_Exercise goal_: Below are records; how many of their lines contain "lattice"? Answer with only the number.

_Entries supplied_:
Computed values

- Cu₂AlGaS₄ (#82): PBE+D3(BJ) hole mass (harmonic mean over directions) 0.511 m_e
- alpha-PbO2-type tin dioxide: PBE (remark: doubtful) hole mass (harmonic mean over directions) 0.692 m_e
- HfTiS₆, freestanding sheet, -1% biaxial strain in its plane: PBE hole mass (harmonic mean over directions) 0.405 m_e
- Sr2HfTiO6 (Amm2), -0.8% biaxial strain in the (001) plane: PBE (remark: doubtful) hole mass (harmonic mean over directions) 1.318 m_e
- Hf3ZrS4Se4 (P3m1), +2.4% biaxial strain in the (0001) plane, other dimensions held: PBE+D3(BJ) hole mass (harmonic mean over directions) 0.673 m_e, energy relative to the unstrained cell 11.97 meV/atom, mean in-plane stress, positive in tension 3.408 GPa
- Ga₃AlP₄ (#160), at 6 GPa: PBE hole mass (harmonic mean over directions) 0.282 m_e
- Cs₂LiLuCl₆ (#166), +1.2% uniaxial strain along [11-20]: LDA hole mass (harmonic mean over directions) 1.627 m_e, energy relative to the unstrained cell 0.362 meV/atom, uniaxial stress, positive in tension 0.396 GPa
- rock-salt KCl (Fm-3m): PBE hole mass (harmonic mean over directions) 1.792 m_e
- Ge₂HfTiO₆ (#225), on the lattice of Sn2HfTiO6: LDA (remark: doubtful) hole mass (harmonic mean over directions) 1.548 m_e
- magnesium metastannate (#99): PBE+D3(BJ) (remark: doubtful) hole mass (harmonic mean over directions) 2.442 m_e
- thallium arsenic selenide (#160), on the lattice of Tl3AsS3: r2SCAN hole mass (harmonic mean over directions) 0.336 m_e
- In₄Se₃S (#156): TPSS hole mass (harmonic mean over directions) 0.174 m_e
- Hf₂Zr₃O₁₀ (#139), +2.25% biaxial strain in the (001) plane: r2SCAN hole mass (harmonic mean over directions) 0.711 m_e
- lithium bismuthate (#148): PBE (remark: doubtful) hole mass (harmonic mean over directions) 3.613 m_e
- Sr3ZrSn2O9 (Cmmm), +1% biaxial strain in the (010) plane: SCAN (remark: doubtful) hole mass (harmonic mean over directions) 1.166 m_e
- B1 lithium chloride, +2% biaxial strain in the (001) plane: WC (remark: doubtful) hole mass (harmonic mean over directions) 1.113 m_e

_Solved exercise_: 2